■ EXERCISE INSTRUCTIONS ■
The requested output is every line from the one with "## BeTe2 (103) (I4_1/amd, No. 141)" through the last line below, printed exactly.

══ DATA SUPPLIED

Output of a DFT surrogate for possibly hypothetical materials (not simulated directly):

## BeHf6N4 (Cm), (010) surface
ML-r2SCAN meta-GGA results
work function: 3.30 eV

## Heusler Fe2VGa (100)
ML-r2SCAN meta-GGA results
work function: 3.98 eV

## Sc5Ta3Nb2Si4C2 (C2/m), (100) surface
ML-r2SCAN meta-GGA results
work function: 3.60 eV

## Ru13Ge2 (110) (P-1, No. 2)
ML-r2SCAN meta-GGA results
work function: 4.65 eV

## LaPdBN (001) (P4/nmm, No. 129)
ML-r2SCAN meta-GGA results
work function: 2.01 eV

## ErCd2S3 (10-12) (P-3m1, No. 164)
ML-r2SCAN meta-GGA results
work function: 3.34 eV

## Nb4TeSe2 (R-3m), (20-25) surface
ML-optB88-vdW results
work function: 3.86 eV

## BeTe2 (103) (I4_1/amd, No. 141)
ML-r2SCAN meta-GGA results
work function: 5.02 eV

## ZrRhPdGa (I-4m2), (107) surface
ML-r2SCAN meta-GGA results
work function: 4.13 eV

## Tc4Rh3Cu (I4/mmm), (100) surface
ML-r2SCAN meta-GGA results
work function: 4.80 eV

## Sr3Au4Al2 (11-2) (C2/m, No. 12)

════

■ TASK RESULT ■
## BeTe2 (103) (I4_1/amd, No. 141)
ML-r2SCAN meta-GGA results
work function: 5.02 eV

## ZrRhPdGa (I-4m2), (107) surface
ML-r2SCAN meta-GGA results
work function: 4.13 eV

## Tc4Rh3Cu (I4/mmm), (100) surface
ML-r2SCAN meta-GGA results
work function: 4.80 eV

## Sr3Au4Al2 (11-2) (C2/m, No. 12)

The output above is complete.